**Instructions to follow**
Only one stretch of the listing below is wanted. Give it again exactly, from the line with "System: the C_N–Cu_i" through the line with "In this work, the".

== Segment start ==

Estimated by a model fitted to DFT

4H-SiC in P6_3mc, no. 186, interstitial Ni (Ni_i) diffusion, q = +2 by ML-estimated r2SCAN → migration barrier 2.22 eV
Y3Al5O12 in Ia-3d, Ru migration by the interstitial mechanism, garnet, charge 0 by ML-estimated HSE06 → migration barrier 1.06 eV
C54 TiSi2 in Fddd, no. 70, migration of the P_Ti–Va_Ti pair by ML-estimated r2SCAN → migration barrier 3.51 eV
Si2N2O in Cmc21, Ru migration by the interstitial mechanism, orthorhombic, charge +2 by ML-estimated r2SCAN → migration barrier 0.87 eV
HfO2 in Pca21, N migration by the vacancy mechanism, polar orthorhombic, on O's site, paired with a vacancy of O, charge +1 by ML-estimated r2SCAN → migration barrier 1.24 eV
bixbyite Sc2O3 in Ia-3, no. 206, interstitial Sn (Sn_i) diffusion, q = +4 by ML-r2SCAN → migration barrier 2.2 eV
Si3N4 in P63/m, Pd migration by the interstitial mechanism, β-phase, charge +2 by surrogate r2SCAN → migration barrier 0.44 eV
diamond-cubic C in Fd-3m, no. 227, migration of the F_C–Va_C pair, q = -1 by ML-HSE06 → migration barrier 5.25 eV
ZnTe, interstitial Mg (Mg_i) diffusion, q = 0 by ML-r2SCAN → migration barrier 1.01 eV
Ge in Fd-3m, Ru migration by the interstitial mechanism, diamond-cubic, charge +2 by ML-r2SCAN → migration barrier 0.87 eV
MoS2 in P63/mmc, Cu migration by the interstitial mechanism, bulk 2H, charge +2 by ML-r2SCAN → migration barrier 0.58 eV
β-Ga2O3 in C2/m, no. 12, interstitial Ni (Ni_i) diffusion, q = +3 by ML-estimated r2SCAN → migration barrier 0.53 eV
rock-salt TiC in Fm-3m, no. 225, migration of the S_Ti–Va_Ti pair by ML-r2SCAN → migration barrier 4.95 eV
α-quartz SiO2 in P3_221, no. 154, interstitial Sc (Sc_i) diffusion, q = +3 by ML-r2SCAN → migration barrier 0.41 eV
AlAs in F-43m, Sn migration by the interstitial mechanism, zinc-blende, charge +1 by estimated r2SCAN → migration barrier 1.37 eV
corundum Al2O3 in R-3c, no. 167, migration of the C_O–Va_O pair, q = +2 by ML-estimated HSE06 → migration barrier 2.4 eV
This document contains no calculations or measurements, only machine-learned estimates of what each named method would give. Some random noise has been added.

The ML-estimated r2SCAN result for the segregation energy of one Ta atom in an interstitial position where Cr meets Si(111) (remark: an idealized interface) is -3.9 eV.
The ML-estimated HSE06 data give the binding energy (drop in energy from two distant neutral defects to one neutral pair) for the nearest-neighbour pair of Ga on the Sn sublattice and Pt at an interstitial site in SnO2 as about 3.9 eV.
The ML-estimated r2SCAN+rVV10 data give the relaxed work of separation (cost per unit area of detaching the film, with the impurity on the more favourable face) for a film of Os(0001) on β-YF3-type YF3(001) with 6.9e14 atoms/cm² of O at the interface (remark: this method failed a lab check: a work of adhesion's change between two substrates) as 0.6 J/m².
Q: What is the ML-estimated r2SCAN+rVV10 relaxed work of adhesion for the Cd(0001)-on-FeSi-type CoSi(110) interface carrying 0.27 ML of Zr (remark: this method has passed no lab check, and failed one on pairs that react)? A: about 1.5 J/m².
As for the nearest-neighbour pair of Ni at an interstitial site and the Hf_i defect in Si (Fd-3m), the pair dissociation energy (energy needed to split the neutral pair into isolated neutral defects) with ML-estimated HSE06 comes out at 0.98 eV.
We report the ML-estimated HSE06 total cluster binding energy for the ZnAl2V complex in Si (remark: all defects neutral) as 4.07 eV.
For the P_Ge substitutional defect in the interfacial region of In/Ge(110) (remark: an idealized interface), the interfacial segregation energy (energy at the preferred interface site, taking the semiconductor interior as zero) at the ML-estimated r2SCAN level of theory is -1.1 eV.
In the case of the In-on-Ge substitution at the junction of Be (hcp) and Ge(111) (remark: an idealized interface), the interface segregation energy (lowest-energy interface site minus semiconductor bulk site) from ML-estimated r2SCAN is 0.26 eV.
Note on a film of W(110) on NaF(001) (rock salt structure) with a sheet density of 3.6e14 Cl atoms per cm² at the interface (remark: this method failed a lab check: a work of adhesion's change between two substrates): work of adhesion (energy per area to part the interface into relaxed surfaces, leaving the impurity where the energy is lower) with ML-estimated r2SCAN+rVV10 is 0.43 J/m2.
For a vacancy with two P on neighbouring lattice sites in Ge (Fd-3m) after capturing an extra Zr atom between lattice sites, the neutral-interstitial binding energy expected from ML-estimated HSE06 is 3.31 eV.
Machine-learning estimates, not calculations

body-centered cubic Ta(110)/rhombohedral Ga3PO7(11-20) junction / ML-predicted r²SCAN+rVV10 (remark: this method failed a lab check: work of separation) / interface separation energy 3.28 J/m^2
cubic Ir(111)/cubic TiRu(100) junction / ML-predicted r²SCAN+rVV10 / interface separation energy 5.85 J/m^2
tetragonal TiSb2(110)/orthorhombic FeAl3Si2(100) junction / ML-predicted r²SCAN+rVV10 / interface separation energy 2.22 J/m^2
body-centered cubic Ta(110)/tetragonal HfH2(101) junction / ML-predicted r²SCAN+rVV10 / interface separation energy 3.78 J/m^2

These calculated values have been blurred a little, so none is exact

## rutile tin(IV) oxide (space group P42/mnm), N–Ta defect pair (NO–TaSn)
approximate HSE results
remark: N_O–Ta_Sn(+6) may not be converged; the host may rearrange around N_O–Ta_Sn(+6)
transition level above valence band (+6/+1): 0.61 eV

## monoclinic zirconium(IV) oxide (space group P21/c), diffusion of interstitial S, 2- charge state
approximate r²SCAN results
remark: r2SCAN's barrier changed by +0.90 eV from the smaller supercell to the larger, so it may not be converged in the cell's size; The r2SCAN search in 240 sites also met a path whose top is at only about 1.1 eV
migration barrier (within the (1 0 0) plane): 2.01 eV

## α-quartz silicon(IV) oxide, C–Zr defect pair (CSi–ZrSi)
approximate HSE results
remark: C_Si–Zr_Si(-2) has rearranged away from the named sites; the host may rearrange around C_Si–Zr_Si(-2)
transition level above valence band (-1/-2): 7.28 eV

## cubic yttrium sesquioxide, Si–vacancy defect pair (SiY–VO)
approximate HSE results
transition level above valence band (+3/+2): 3.65 eV

## MgO (space group Fm-3m), Pd migration by the interstitial mechanism, rock-salt, charge +2
approximate r²SCAN results
migration barrier (in all three dimensions): 1.51 eV

## germanium (Ge), Ga–N defect pair (GaGe–NGe)
approximate HSE results
transition level above valence band (0/-1): 0.87 eV

## monoclinic hafnium(IV) oxide (space group P21/c), N–Si defect pair (NO–SiHf)
approximate HSE results
remark: some electrons of N_O–Si_Hf(-3) may be the host's own; some electrons of Si_Hf(-2) may be the host's own
binding energy (positive if they attract) (Fermi level at the conduction band's bottom): -0.54 eV

## alpha-aluminum(III) oxide (space group R-3c), Cl–La defect pair (ClO–LaAl)
approximate HSE results
binding energy (positive if they attract) (Fermi level at mid-gap): 1.33 eV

Calculated results with some random noise added

* bixbyite In2O3, Zn_In-N_O complex: approximate HSE06 (remark: at or just beyond a band edge in HSE06) transition level above valence band (-1/-2) 2.93 eV
* Cu2O (Pn-3m), Cl on O's site next to Na on Cu's site: approximate HSE06 (remark: Cl_O–Na_Cu(-1) has rearranged away from the named sites) transition level above valence band (+1/-1) 1.77 eV
* MgO, V_O-Ti_Mg complex: approximate HSE06 (remark: Ti_Mg–v_O(+4) may not be converged) transition level above valence band (+4/+3) 1.29 eV
* HfO2 (Pca21), Mg on Hf's site next to N on O's site: approximate HSE06 transition level above valence band (+3/+2) 1.07 eV
* diamond cubic Si (Fd-3m), Pt on Si's site next to Se on Si's site: approximate HSE06 transition level above valence band (+1/0) 0.56 eV
* theta-Al2O3 (C2/m), Ga on Al's site next to a vacancy of Al: approximate HSE06 transition level above valence band (+1/0) 0.02 eV
* β-Ga2O3 (C2/m), Mg on Ga's site next to S on O's site: approximate HSE06 transition level above valence band (+1/-1) 2.21 eV
* β-Si3N4, V_N-C_N complex: approximate HSE06 transition level above valence band (+2/0) 1.41 eV
* ordered Hf0.5Zr0.5O2 (#7), Si_Hf-Sc_Hf complex, compositionally ordered alloy: approximate HSE06 transition level above valence band (0/-1) 1 eV
* anatase TiO2 (I41/amd), vacancy of O next to interstitial H: approximate HSE06 (remark: the atom fills the vacancy) transition level above valence band (+3/+1) 3.44 eV
* hafnon (HfSiO4), Y_Hf-Ti_Hf complex: approximate HSE06 transition level above valence band (-2/-3) 6.88 eV
* BN (F-43m), Mg on B's site next to Si on B's site: approximate HSE06 transition level above valence band (+1/0) 0.58 eV
* quartz (SiO2) (#154), Zr_Si-S_O complex: approximate HSE06 transition level above valence band (+1/0) 2.12 eV
* cubic ZnS, V_Zn-Na_Zn complex: approximate HSE06 (remark: Na_Zn–v_Zn can rearrange into a lower defect) transition level above valence band (-1/-3) 1.82 eV
* AlN, V_N-Zr_Al complex: approximate HSE06 (remark: Zr_Al–v_N(+4) may not be converged; at or just beyond a band edge in HSE06) transition level above valence band (+4/+3) 0.15 eV
* zinc-blende SiGe (F-43m), P on Ge's site next to P on Si's site, an ordered alloy: approximate HSE06 (remark: P_Ge–P_Si(+2) can rearrange into a lower defect; P_Ge–P_Si can rearrange into a lower defect) transition level above valence band (+2/+1) 0.55 eV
A machine-learned model estimated all of the following values to approximate the stated functional; they are not calculations or measurements. Some random noise has been added.

For the binding energy (neutral pair relative to its separate neutral parts, positive if bound) for a single Li interstitial as a nearest neighbour of Sr on the Al sublattice in α-Al2O3, the ML-estimated HSE06 value is about 6.6 eV.
For a system consisting of B on a host lattice site sitting between the LaGe film and the Si(001) surface (remark: an idealized interface), the ML-estimated r2SCAN interfacial segregation energy (energy at the preferred interface site, taking the semiconductor interior as zero) is about -0.9 eV.
The ML-estimated HSE06 binding energy (neutral pair relative to its separate neutral parts, positive if bound) for the first-neighbour pair formed by a single Al atom replacing Ge and an extra Fe atom between lattice sites in Ge is 1.24 eV.
ML-estimated r2SCAN+rVV10 work of adhesion (energy per area to part the interface into relaxed surfaces, leaving the impurity where the energy is lower) for an interface holding O at 1/4 monolayer coverage between Fe(110) and NiGe(210) (MnP structure) (remark: this method has passed no lab check, and failed one on pairs that react): 1.98 J/m2.
Result for the dopant-decorated vacancy MgIn3V in Si (Fd-3m), ML-estimated HSE06 level, full dissociation energy (cost of separating the cluster into a vacancy and individual dopants, all neutral): about 6.50 eV.
Note that the ML-estimated r2SCAN relaxed adhesion energy (work per area to split the interface, minimized over which surface keeps the impurity) for the In(101)/Al-ended 211 MAX-type Ti2AlN(0001) boundary decorated with H at an areal density of 4.4 nm^-2 (remark: not checked against measurements) is about 0.8 J/m².
For a system consisting of an interstitial Co atom next to the Cl-on-Ge substitution in germanium, the ML-estimated HSE06 neutral complex binding energy is about 1.68 eV.
In the case of the nearest-neighbour configuration of a vacancy left by a missing Ge atom and an extra S atom between lattice sites in SiGe, ordered as zinc blende (the real alloy is random), the neutral complex binding energy from ML-estimated HSE06 is about 3.61 eV.
With ML-estimated r2SCAN, the relaxed film-substrate work of separation for Be(0001) on B-ended NbB2(0001) (aluminium diboride structure) with S at 5.2 atoms per nm² where the two meet (remark: not checked against measurements) is about 0.0 J/m².
This section concerns substitutional Co on the Si site in the first coordination shell of interstitial H in SiGe (F-43m), whose neutral binding energy (referenced to the two isolated neutral defects, positive if pairing is favoured) in ML-estimated HSE06 is 1.98 eV.
Checked the ML-estimated HSE06 neutral-pair binding energy (positive when the pair is more stable than its separate neutral parts) for a pair of adjacent defects in SiGe, ordered as zinc blende (the real alloy is random) comprising substitutional In on the Si site and Pt at an interstitial site and got 1.2 eV.
With exchange and correlation described by ML-estimated HSE06, the neutral complex binding energy for the nearest-neighbour pair of a single F interstitial and one Ru atom in place of a host Ga atom in In0.5Ga0.5As, with In and Ga in alternate (001) planes (the real alloy is mostly random) is about 1.0 eV.

Surrogate-model predictions

* cubic Y2O3, Al at an Y site paired with a W atom occupying an Y site: surrogate HSE06 binding energy for Al_Y(0) + W_Y(0) → Al_Y–W_Y(0) 0.39 eV
* zinc-blende InP [F-43m], single H interstitial directly beside one Cl atom in place of a host P atom: surrogate HSE06 binding energy, neutral complex from neutral partners 1.07 eV
* bulk 2H-molybdenum disulfide [P6_3/mmc, no. 194], interstitial vanadium diffusion, q = +2: ML-estimated hybrid DFT (HSE06) migration barrier 1.41 eV
* monoclinic ZrO2 [P21/c], substitutional Re on the Zr site adjacent to Nb on the Zr sublattice: estimated HSE06 neutral binding energy 0.15 eV
* tetragonal SrTiO3, Nb on the Ti sublattice and one Mo atom in place of a host Sr atom on neighbouring sites: ML-estimated HSE06 neutral binding energy 0.17 eV
* m-HfO2, first-neighbour pair formed by O at an interstitial site and an extra Ni atom between lattice sites: surrogate HSE06 binding energy for all-neutral constituents 2.23 eV
* α-Al2O3, Be on Al's site next to C on Al's site: ML-predicted HSE06 (remark: shallow levels aren't counted) energy of the -4/-5 transition above the valence band top 7.71 eV
* alpha-tin monoxide, vanadium at an interstitial site neighboring an As-on-Sn substitution: ML-predicted HSE06 binding energy (positive if they attract) (Fermi level at the conduction band's bottom) 1.34 eV
* zinc-blende GaSb [F-43m], complex of B in place of one Ga atom and a Zn atom occupying a Ga site: surrogate HSE06 energy released by the reaction B_Ga(0) + Zn_Ga(-1) → B_Ga–Zn_Ga(-1) 0.01 eV
* silicon, Au on the Si site next to Pt on the Si site: ML-HSE06 binding energy (Fermi level at mid-gap) 1.48 eV
* cubic BN, nearest-neighbour configuration of one Li atom in place of a host B atom and one Li atom in an interstitial position: ML-estimated HSE06 charge-conserving binding energy for Li_B(0) + Li_i(+1) → Li_B–Li_i(+1) 1.39 eV
* GaN, Ga-site Cd with an adjacent Ga vacancy [-4], wurtzite: ML-estimated r2SCAN rate-limiting migration barrier 2.22 eV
Surrogate-model predictions

Sr(0001) (P6_3/mmc)/Y5Si3(0001) (P6_3/mcm); estimated r2SCAN+rVV10; work of interfacial separation 1.31 J/m^2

Machine-learning estimates, not calculations

estimated DFT (r2SCAN) gives migration of the tellurium interstitial in ordered Hf0.5Zr0.5O2 in Pc (ordered ferroelectric, q = +2) a migration barrier of 1.47 eV. surrogate hybrid DFT (HSE06) predicts that the Be_i–In_Al complex in theta-Al2O3 has a complex binding energy (In_Al^{0} + Be_i^{0} -> (In_Al-Be_i)^{0}, energy cost of separating the pair) of 0.55 eV. ML-estimated hybrid DFT (HSE06) predicts that the Be_i–V_O complex in m-HfO2 has a complex binding energy (V_O^{0} + Be_i^{2+} -> (V_O-Be_i)^{2+}, energy cost of separating the pair) of 1.4 eV. ML-predicted hybrid DFT (HSE06) gives K on Mo's site next to N on S's site in 2H-MoS2 in P63/mmc a complex binding energy (K_Mo^{0} + N_S^{-} -> (K_Mo-N_S)^{-}, energy cost of separating the pair) of 1.01 eV. estimated hybrid DFT (HSE06) predicts that the W_C–Be_C complex in 4H-SiC in P6_3mc has a complex binding energy (Fermi energy at mid-gap, energy cost of separating the pair) of 2.29 eV. estimated hybrid DFT (HSE06) gives the Cr_i–La_Zr complex in monoclinic ZrO2 (remark: shallow levels aren't counted) a (2+/+) level relative to the valence band maximum of 2.1 eV. ML-predicted hybrid DFT (HSE06) gives Mg on Y's site next to a vacancy of Y in cubic Y2O3 in Ia-3 (remark: shallow levels aren't counted) a (-/2-) level relative to the valence band maximum of 1.99 eV. surrogate hybrid DFT (HSE06) gives the Mn_Ga–Cl_N complex in α-GaN a complex binding energy (Cl_N^{2+} + Mn_Ga^{0} -> (Cl_N-Mn_Ga)^{2+}, energy cost of separating the pair) of 0.59 eV.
These notes report only estimates from a machine-learned model of what the named methods would give, not calculations or measurements. Some random noise has been added.

Based on ML-estimated DFT-r2SCAN, the interface segregation energy (lowest-energy interface site minus semiconductor bulk site) for substitutional C at the plane of contact between Mo3P and Si(111) (remark: an idealized interface) is estimated at about -1.1 eV.
System: the C_N–Cu_i complex in c-BN; functional: ML-estimated DFT-HSE06; association energy for neutral defects (positive = bound): 4.4 eV.
In this work, the association energy for neutral pair from neutral constituents (> 0 is attractive) for As on O's site next to Ta on Hf's site in HfSiO4 (I41/amd) at the ML-estimated DFT-HSE06 level is 3.8 eV.
For the association energy (energy released on pairing, with all species neutral) of the Cr_W substitutional defect and a single Sb atom replacing W in adjacent positions in the 1L-WS2 lattice, ML-estimated DFT-HSE06 yields 1.1 eV.
The value we adopt for the ML-estimated DFT-r2SCAN relaxed adhesion energy (work per area to split the interface, minimized over which surface keeps the impurity) of Pd(111) on Si3N4(10-10) (β-silicon nitride structure) with B at 0.57 monolayer coverage where the two meet (remark: not checked against measurements) is about 2.5 J/m².
System: a complex of substitutional zinc and substitutional manganese in germanium (Ge); functional: ML-estimated DFT-HSE06; binding energy for neutral pair from neutral constituents (energy released on pairing): about 0.1 eV.
For an overlayer of Ni(111) on IrO2(110) (rutile type) with 10.0 atoms of B per square nanometre at the buried interface (remark: not checked against measurements), the separation energy per unit area (after relaxation, impurity kept on the side that minimizes the energy) at the ML-estimated DFT-r2SCAN level of theory is about 3.4 J/m².
Property: pair binding energy (neutral pair from neutral constituents, > 0 is attractive); system: the complex formed by a Na-for-Al substitution and a S-for-N substitution in wurtzite aluminum nitride (P63mc); ML-estimated DFT-HSE06 value: about 4.87 eV.
The ML-estimated DFT-r2SCAN interfacial dopant segregation energy for a substitutional Be atom placed at the PtIn2 (relaxed from COD 9009697)-on-Si(111) interface (remark: an idealized interface) is -1.46 eV.
Property: binding energy (positive if they attract) (between neutral defects); system: interstitial N next to interstitial Na in HfSiO4 (I41/amd); ML-estimated DFT-HSE06 value: 4.9 eV.
Next is a layer of Ru(0001) on a substrate of PdCoO2(01-12) (delafossite type) with 7.3e14 atoms/cm² of B sandwiched between them (remark: not checked against measurements), where ML-estimated DFT-r2SCAN puts the relaxed separation work (lower of the values for leaving the impurity on the film or on the substrate) at 2.1 J/m².

Approximate values: calculated results with some random noise added.

In the case of P for Si in the film (site 2, with 4 Co and 2 Si as neighbours) at a contact of amorphous Co0.50Si0.50 on Si, sample 1, the change in electron Schottky barrier height from approximate HSE06 (Ansatz, unrelaxed, k points: 2) is about -0.05 eV.
The table lists the approximate r2SCAN meta-GGA E_b ((C_Si-Ga_Si)⁰ from C_Si⁰ + Ga_Si⁰, > 0 is attractive) for Ga_Si-C_Si in 4H-SiC as 0.02 eV.
With the approximate HSE06 hybrid DFT functional, the band offset shift (In0.5Ga0.5As − InP) for Fe in place of Ga or In at the interface of In0.5Ga0.5As on InP(001) (1.43×10¹⁴ per cm²) works out to about 0.00 eV.
The predicted upper bound to the energy barrier for migration in three dimensions for H_i diffusion in wurtzite BeO (q = +1), using approximate r2SCAN meta-GGA, is 1.0 eV.
If approximate HSE06 hybrid DFT is used for Vac_O-Zn_Cu in cuprite (Cu2O), the resulting E_b (Fermi energy at the conduction band edge, > 0 is attractive) is about 0.8 eV.

Surrogate-model predictions

{"formula": "Fm-3m ScS(100) on Fd-3m MgSc2S4(110)", "xc": "ML-predicted r2SCAN+rVV10", "remark": "this method failed a lab check: work of separation", "work of interfacial separation [J/m²]": 0.59}
{"formula": "Co(0001) on MgF2(100) (rutile structure)", "xc": "ML-predicted r2SCAN+rVV10", "remark": "this method failed a lab check: a work of adhesion's change between two substrates", "work of separation (WoS) [J/m²]": 0.37}
{"formula": "CaF2 (110)/MnF2 (100) interface", "xc": "ML-predicted r2SCAN+rVV10", "work of interfacial separation [J/m²]": 0.67}
{"formula": "Cu3Al (001)/TiRe (110) interface", "xc": "ML-predicted r2SCAN+rVV10", "work of interfacial separation [J/m²]": 4.05}
{"formula": "Pm-3m NbRh3(110) on I-4 ZnGa2Se4(100)", "xc": "ML-predicted r2SCAN+rVV10", "remark": "this method failed a lab check: work of separation", "work of interfacial separation [J/m²]": 1.88}
{"formula": "Pm-3m Ni3Si(110) on C2/m Nb2Se(001)", "xc": "ML-predicted r2SCAN+rVV10", "work of interfacial separation [J/m²]": 2.65}
{"formula": "Zr5Te4 (100)/Au (111) interface", "xc": "ML-predicted r2SCAN+rVV10", "work of interfacial separation [J/m²]": 1.45}
{"formula": "Sr3GeO (001)/GaAs (110) interface", "xc": "ML-predicted r2SCAN+rVV10", "work of interfacial separation [J/m²]": 1.06}
{"formula": "Rh(111) on BaO(110) (rock salt structure)", "xc": "ML-predicted r2SCAN+rVV10", "remark": "this method failed a lab check: a work of adhesion's change between two substrates", "work of separation (WoS) [J/m²]": 1.52}
{"formula": "Ti6O (0001)/SrCO3 (001) interface", "xc": "ML-predicted r2SCAN+rVV10", "remark": "this method failed a lab check: work of separation", "work of interfacial separation [J/m²]": 1.31}
{"formula": "TaSi2 (10-11)/SrCaSi (001) interface", "xc": "ML-predicted r2SCAN+rVV10", "remark": "this method failed a lab check: work of separation", "work of interfacial separation [J/m²]": 1.99}
{"formula": "Fd-3m Bi2Ru2O7(100) on Pnna GeAsSe(001)", "xc": "ML-predicted r2SCAN+rVV10", "remark": "this method failed a lab check: work of separation", "work of interfacial separation [J/m²]": 0.62}
{"formula": "Ir (111)/W5Si3 (100) interface", "xc": "ML-predicted r2SCAN+rVV10", "work of interfacial separation [J/m²]": 3.75}
{"formula": "LaPb3 (100)/TaB (010) interface", "xc": "ML-predicted r2SCAN+rVV10", "work of interfacial separation [J/m²]": 2.68}
{"formula": "CsF (100)/Cu2CdGeTe4 (001) interface", "xc": "ML-predicted r2SCAN+rVV10", "work of interfacial separation [J/m²]": 0.36}
{"formula": "Ti2C (110)/YNi2 (110) interface", "xc": "ML-predicted r2SCAN+rVV10", "work of interfacial separation [J/m²]": 4.04}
Surrogate-model predictions

| compound | functional | remark | W_sep [J m⁻²] |
|---|---|---|---|
| Ag (111) on NaCl (001) (rock salt type) | ML-estimated r2SCAN+rVV10 | this method failed a lab check: a work of adhesion's change between two substrates | 0.38 |
| ZrSi (001) [Cmcm] with a SiTe2 (0001) [P-3m1] overlayer | ML-estimated r2SCAN+rVV10 | - | 1.61 |
| Ni (100) [Fm-3m] with a Ti3O (10-10) [P-31c] overlayer | ML-estimated r2SCAN+rVV10 | - | 4.77 |
| Au (001) on Al2O3 (0001) (corundum structure) | ML-estimated r2SCAN+rVV10 | this method failed a lab check: a work of adhesion's change between two substrates | 0.98 |
| Co2MnSi (110) [Fm-3m] with a NbIr3 (111) [Pm-3m] overlayer | ML-estimated r2SCAN+rVV10 | - | 4.76 |
| Nb3Si2 (100) [P4/mbm] with a LaRh2 (100) [Fd-3m] overlayer | ML-estimated r2SCAN+rVV10 | - | 4.16 |
| CaBr2 (110) [Pnnm] with an AgSbF6 (110) [Ia-3] overlayer | ML-estimated r2SCAN+rVV10 | - | 0.47 |
| SiGe (110) [F-43m] with a HoTl (110) [Pm-3m] overlayer | ML-estimated r2SCAN+rVV10 | this method failed a lab check: work of separation | 2.37 |
| P4/mmm NbIr(101) on I4/mmm TiAl3(112) | ML-estimated r2SCAN+rVV10 | - | 4.36 |
| Zr (0001) [P6_3/mmc] with a SrPd2 (111) [Fd-3m] overlayer | ML-estimated r2SCAN+rVV10 | - | 2.5 |
| K (110) on MgTiO3 (0001) (ilmenite type) | ML-estimated r2SCAN+rVV10 | this method failed a lab check: a work of adhesion's change between two substrates | 1.04 |
| Ru (0001) on MgF2 (100) (rutile type) | ML-estimated r2SCAN+rVV10 | this method failed a lab check: a work of adhesion's change between two substrates | 0.52 |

== Segment end ==

**Result for this task**
System: the C_N–Cu_i complex in c-BN; functional: ML-estimated DFT-HSE06; association energy for neutral defects (positive = bound): 4.4 eV.
In this work, the association energy for neutral pair from neutral constituents (> 0 is attractive) for As on O's site next to Ta on Hf's site in HfSiO4 (I41/amd) at the ML-estimated DFT-HSE06 level is 3.8 eV.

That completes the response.